- PROBLEM TO WORK ON -
Once the line containing "B 2.765 7.103 32.466" is found in the entries below, restate it and each following line word for word, stopping after the line containing "B 2.765 7.143 19.121".

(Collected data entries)
====
Relaxed structures: P4/mbm YB4(110) on Fm-3m Co2MnSi(211)

1 cell of YB4(110) on 1 of Co2MnSi(211), with [001] along [01-1]; the film is strained by −1.8% and −3.8% in the plane and +1.4% along its normal. The learned potential PET-MAD placed the film on the substrate, for up to three pairs of terminations. DFT then relaxed up to 6 Å on each side of the interface, with the rest of the substrate held and the rest of the film rigid, and the same atoms of each slab alone.

The interface (48 B, 22 Co, 11 Mn, 11 Si and 12 Y atoms), relaxed in r2SCAN+rVV10:
104
Lattice="3.9407 0 0 0 9.6527 0 0 0 40.32" pbc="T T F"
Co 0 0.804 6.657
Mn 0 3.218 6.657
Co 0 5.631 6.657
Si 0 8.044 6.657
Mn 1.97 0 7.795
Co 1.97 2.413 7.795
Si 1.97 4.826 7.795
Co 1.97 7.239 7.795
Si 0 1.609 8.933
Co 0 4.022 8.933
Mn 0 6.435 8.933
Co 0 8.848 8.933
Co 1.97 0.804 10.07
Mn 1.97 3.218 10.07
Co 1.97 5.631 10.07
Si 1.97 8.044 10.07
Mn 0 0 11.208
Co 0 2.413 11.208
Si 0 4.826 11.208
Co 0 7.239 11.208
Si 1.97 1.609 12.345
Co 1.97 4.022 12.345
Mn 1.97 6.435 12.345
Co 1.97 8.848 12.345
Co 0 0.801 13.475
Mn 0 3.222 13.486
Co 0 5.626 13.489
Si 0 8.028 13.46
Co 1.97 2.42 14.623
Co 1.97 7.226 14.624
Mn 1.97 9.648 14.608
Si 1.97 4.83 14.651
Si 0 1.605 15.708
Co 0 8.826 15.7
Co 0 4.022 15.773
Mn 0 6.402 15.771
Co 1.97 0.849 16.86
Mn 1.97 3.267 16.931
Si 1.97 8.052 16.877
Co 1.97 5.654 17.013
Co 0 2.284 17.921
Co 0 7.274 17.931
Mn 0 9.609 17.922
Si 0 4.769 18.171
B 0 0.857 19.741
Y 1.97 2.959 19.812
Y 1.971 6.625 19.766
B 0 8.697 19.753
B 3.94 4.776 20.581
B 0 1.672 21.198
B 0 7.882 21.203
B 0 3.426 21.577
B 0 6.123 21.576
Y 1.97 9.6 21.664
B 1.169 2.357 22.288
B 2.771 2.357 22.288
B 1.17 7.189 22.284
B 2.771 7.189 22.284
Y 1.97 4.776 22.945
B 0 1.306 22.982
B 0 8.237 22.983
B 0 3.042 23.354
B 0 6.504 23.351
B 0 9.599 23.966
Y 1.97 1.734 24.827
B 0 3.912 24.822
B 0 5.634 24.822
Y 1.971 7.811 24.832
B 0 9.597 25.692
B 3.94 3.021 26.285
B 0.001 6.521 26.286
B 3.94 1.314 26.672
Y 1.971 4.772 26.663
B 0.001 8.228 26.673
B 1.169 2.358 27.372
B 2.77 2.358 27.372
B 1.171 7.185 27.372
B 2.772 7.185 27.372
B 0 3.4 28.073
B 0 6.142 28.073
Y 1.971 9.598 28.082
B 3.94 1.696 28.46
B 0.001 7.847 28.459
B 3.937 4.771 29.027
B 3.938 0.809 29.929
Y 1.968 2.988 29.943
Y 1.969 6.551 29.941
B 3.937 8.734 29.93
B 3.938 4.768 30.715
B 3.938 1.736 31.37
B 3.937 7.806 31.37
B 3.938 3.444 31.721
B 3.937 6.095 31.72
Y 1.967 9.598 31.801
B 1.17 2.437 32.466
B 2.766 2.438 32.466
B 1.169 7.104 32.465
B 2.765 7.103 32.466
B 3.936 1.429 33.209
B 3.938 8.108 33.211
Y 1.965 4.771 33.378
B 3.939 3.123 33.495
B 3.937 6.417 33.495
B 3.94 9.596 33.699

The strained slab of P4/mbm YB4(110) alone (48 B and 12 Y atoms), relaxed in r2SCAN+rVV10:
60
Lattice="3.9407 0 0 0 9.6527 0 0 0 26.88" pbc="T T F"
B 3.94 0.757 6.535
Y 1.97 2.983 6.526
Y 1.97 6.639 6.526
B 3.94 8.866 6.536
B 3.939 4.811 7.196
B 3.94 1.769 7.817
B 0 7.853 7.818
B 3.94 3.477 8.206
B 0 6.146 8.207
Y 1.97 9.637 8.305
B 1.17 2.41 8.934
B 2.77 2.41 8.934
B 1.17 7.212 8.934
B 2.77 7.212 8.934
Y 1.97 4.811 9.638
B 0 1.363 9.652
B 0 8.259 9.652
B 0 3.07 10.019
B 0 6.552 10.02
B 0 9.637 10.618
Y 1.97 1.775 11.459
B 3.94 3.953 11.486
B 3.94 5.669 11.486
Y 1.971 7.846 11.459
B 0 9.637 12.348
B 3.94 3.06 12.94
B 0.001 6.561 12.941
B 3.94 1.354 13.327
Y 1.971 4.812 13.318
B 0.001 8.268 13.328
B 1.169 2.398 14.028
B 2.77 2.398 14.027
B 1.171 7.224 14.027
B 2.772 7.224 14.028
B 0 3.44 14.728
B 0 6.182 14.729
Y 1.971 9.638 14.738
B 3.94 1.736 15.115
B 0.001 7.887 15.115
B 3.937 4.811 15.682
B 3.938 0.849 16.585
Y 1.968 3.027 16.598
Y 1.969 6.59 16.597
B 3.937 8.773 16.585
B 3.938 4.808 17.371
B 3.938 1.775 18.026
B 3.937 7.845 18.025
B 3.938 3.483 18.376
B 3.937 6.135 18.375
Y 1.967 9.638 18.456
B 1.17 2.476 19.121
B 2.766 2.477 19.122
B 1.169 7.143 19.12
B 2.765 7.143 19.121
B 3.936 1.469 19.865
B 3.938 8.148 19.867
Y 1.965 4.811 20.033
B 3.939 3.163 20.15
B 3.937 6.457 20.151
B 3.94 9.636 20.354

The interface (48 B, 22 Co, 11 Mn, 11 Si and 12 Y atoms), relaxed in r2SCAN+rVV10:
104
Lattice="3.9407 0 0 0 9.6527 0 0 0 40.32" pbc="T T F"
Co 0 0.804 6.71
Mn 0 3.218 6.71
Co 0 5.631 6.71
Si 0 8.044 6.71
Mn 1.97 0 7.847
Co 1.97 2.413 7.847
Si 1.97 4.826 7.847
Co 1.97 7.239 7.847
Si 0 1.609 8.985
Co 0 4.022 8.985
Mn 0 6.435 8.985
Co 0 8.848 8.985
Co 1.97 0.804 10.122
Mn 1.97 3.218 10.122
Co 1.97 5.631 10.122
Si 1.97 8.044 10.122
Mn 0 0 11.26
Co 0 2.413 11.26
Si 0 4.826 11.26
Co 0 7.239 11.26
Si 1.97 1.609 12.398
Co 1.97 4.022 12.398
Mn 1.97 6.435 12.398
Co 1.97 8.848 12.398
Co 0 0.8 13.534
Mn 0 3.211 13.516
Co 0 5.628 13.529
Si 0 8.042 13.538
Co 1.97 2.421 14.674
Si 1.971 4.84 14.682
Co 1.97 7.24 14.666
Mn 1.97 9.646 14.68
Si 0 1.604 15.775
Co 0 4.009 15.758
Mn 0 6.425 15.805
Co 0 8.846 15.832
Co 1.971 0.838 16.92
Mn 1.971 3.256 16.981
Co 1.971 5.647 16.976
Si 1.97 8.031 16.967
Co 0.001 2.439 17.957
Si 0.001 4.748 17.977
Mn 0 0.045 18.094
Co 3.94 7.188 18.05
B 0.004 8.344 19.612
B 0.003 1.744 19.824
B 0.003 5.312 19.937
Y 1.973 3.521 20.035
B 0.004 0.114 20.364
B 0.003 6.941 20.37
B 1.176 1.174 20.997
B 2.771 1.174 20.997
B 1.177 5.899 21.031
B 2.769 5.899 21.031
B 0.003 2.217 21.688
B 0.003 4.856 21.724
Y 1.973 8.368 21.693
B 0.003 0.506 22.09
B 0.003 6.577 22.112
B 0.003 3.532 22.718
B 0.003 9.241 23.545
Y 1.974 1.775 23.557
Y 1.973 5.301 23.573
B 0.003 7.501 23.551
B 0.003 3.537 24.431
B 0.004 0.465 25.021
B 0.002 6.617 25.02
B 0.004 2.171 25.408
B 0.003 4.91 25.407
Y 1.974 8.368 25.398
B 1.174 1.128 26.107
B 2.774 1.128 26.107
B 1.172 5.954 26.107
B 2.773 5.954 26.107
B 0.003 0.085 26.808
Y 1.974 3.541 26.817
B 0.003 6.996 26.808
B 0.004 1.79 27.195
B 0.002 5.292 27.195
B 0.003 8.367 27.786
Y 1.973 0.478 28.653
B 0.001 2.668 28.652
B 0.004 4.414 28.652
Y 1.975 6.605 28.651
B 0.004 8.367 29.521
B 0.002 1.799 30.104
B 0.005 5.284 30.105
B 0.002 0.093 30.473
Y 1.977 3.543 30.518
B 0.004 6.992 30.472
B 1.176 1.134 31.183
B 2.768 1.132 31.183
B 1.179 5.951 31.183
B 2.771 5.952 31.182
Y 1.972 8.367 31.844
B 0.001 2.194 31.909
B 0.003 4.89 31.908
B 3.94 0.485 32.292
B 0.003 6.598 32.291
B 3.915 3.542 32.894
Y 1.973 1.689 33.595
Y 1.977 5.401 33.597
B 3.94 7.581 33.607
B 3.938 9.156 33.61

The strained slab of P4/mbm YB4(110) alone (48 B and 12 Y atoms), relaxed in r2SCAN+rVV10:
60
Lattice="3.9407 0 0 0 9.6527 0 0 0 26.88" pbc="T T F"
B 0.005 8.41 6.525
Y 1.976 3.583 6.61
B 0.005 1.941 6.683
B 0.005 5.225 6.684
B 0.005 0.246 7.003
B 0.005 6.92 7.003
B 1.177 1.283 7.73
B 2.774 1.283 7.73
B 1.177 5.883 7.73
B 2.774 5.884 7.73
Y 1.976 8.41 8.441
B 0.005 2.258 8.503
B 0.005 4.909 8.504
B 0.005 0.549 8.822
B 0.005 6.618 8.822
B 0.006 3.583 9.514
Y 1.976 1.828 10.307
Y 1.975 5.339 10.307
B 0.005 7.545 10.279
B 0.006 9.275 10.28
B 0.005 3.583 11.195
B 0.006 0.507 11.765
B 0.004 6.659 11.764
Y 1.976 8.411 12.142
B 0.006 2.214 12.152
B 0.005 4.953 12.151
B 1.176 1.17 12.851
B 2.777 1.17 12.852
B 1.174 5.997 12.852
B 2.775 5.997 12.851
B 0.005 0.128 13.553
Y 1.976 3.584 13.562
B 0.006 7.038 13.552
B 0.006 1.833 13.939
B 0.004 5.334 13.939
B 0.005 8.409 14.53
Y 1.975 0.521 15.397
B 0.004 2.711 15.396
B 0.006 4.456 15.396
Y 1.977 6.648 15.396
B 0.006 8.41 16.265
B 0.004 1.842 16.848
B 0.007 5.327 16.849
B 0.004 0.135 17.217
B 0.007 7.034 17.216
Y 1.979 3.585 17.262
B 1.178 1.177 17.928
B 2.77 1.175 17.927
B 1.181 5.993 17.927
B 2.773 5.995 17.927
Y 1.975 8.41 18.588
B 0.003 2.236 18.653
B 0.005 4.933 18.652
B 0.001 0.528 19.037
B 0.005 6.641 19.036
B 3.918 3.584 19.638
Y 1.975 1.732 20.339
Y 1.979 5.443 20.341
B 0.002 7.624 20.352
B 0 9.198 20.354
====
- EXERCISE SOLUTION -
B 2.765 7.103 32.466
B 3.936 1.429 33.209
B 3.938 8.108 33.211
Y 1.965 4.771 33.378
B 3.939 3.123 33.495
B 3.937 6.417 33.495
B 3.94 9.596 33.699

The strained slab of P4/mbm YB4(110) alone (48 B and 12 Y atoms), relaxed in r2SCAN+rVV10:
60
Lattice="3.9407 0 0 0 9.6527 0 0 0 26.88" pbc="T T F"
B 3.94 0.757 6.535
Y 1.97 2.983 6.526
Y 1.97 6.639 6.526
B 3.94 8.866 6.536
B 3.939 4.811 7.196
B 3.94 1.769 7.817
B 0 7.853 7.818
B 3.94 3.477 8.206
B 0 6.146 8.207
Y 1.97 9.637 8.305
B 1.17 2.41 8.934
B 2.77 2.41 8.934
B 1.17 7.212 8.934
B 2.77 7.212 8.934
Y 1.97 4.811 9.638
B 0 1.363 9.652
B 0 8.259 9.652
B 0 3.07 10.019
B 0 6.552 10.02
B 0 9.637 10.618
Y 1.97 1.775 11.459
B 3.94 3.953 11.486
B 3.94 5.669 11.486
Y 1.971 7.846 11.459
B 0 9.637 12.348
B 3.94 3.06 12.94
B 0.001 6.561 12.941
B 3.94 1.354 13.327
Y 1.971 4.812 13.318
B 0.001 8.268 13.328
B 1.169 2.398 14.028
B 2.77 2.398 14.027
B 1.171 7.224 14.027
B 2.772 7.224 14.028
B 0 3.44 14.728
B 0 6.182 14.729
Y 1.971 9.638 14.738
B 3.94 1.736 15.115
B 0.001 7.887 15.115
B 3.937 4.811 15.682
B 3.938 0.849 16.585
Y 1.968 3.027 16.598
Y 1.969 6.59 16.597
B 3.937 8.773 16.585
B 3.938 4.808 17.371
B 3.938 1.775 18.026
B 3.937 7.845 18.025
B 3.938 3.483 18.376
B 3.937 6.135 18.375
Y 1.967 9.638 18.456
B 1.17 2.476 19.121
B 2.766 2.477 19.122
B 1.169 7.143 19.12
B 2.765 7.143 19.121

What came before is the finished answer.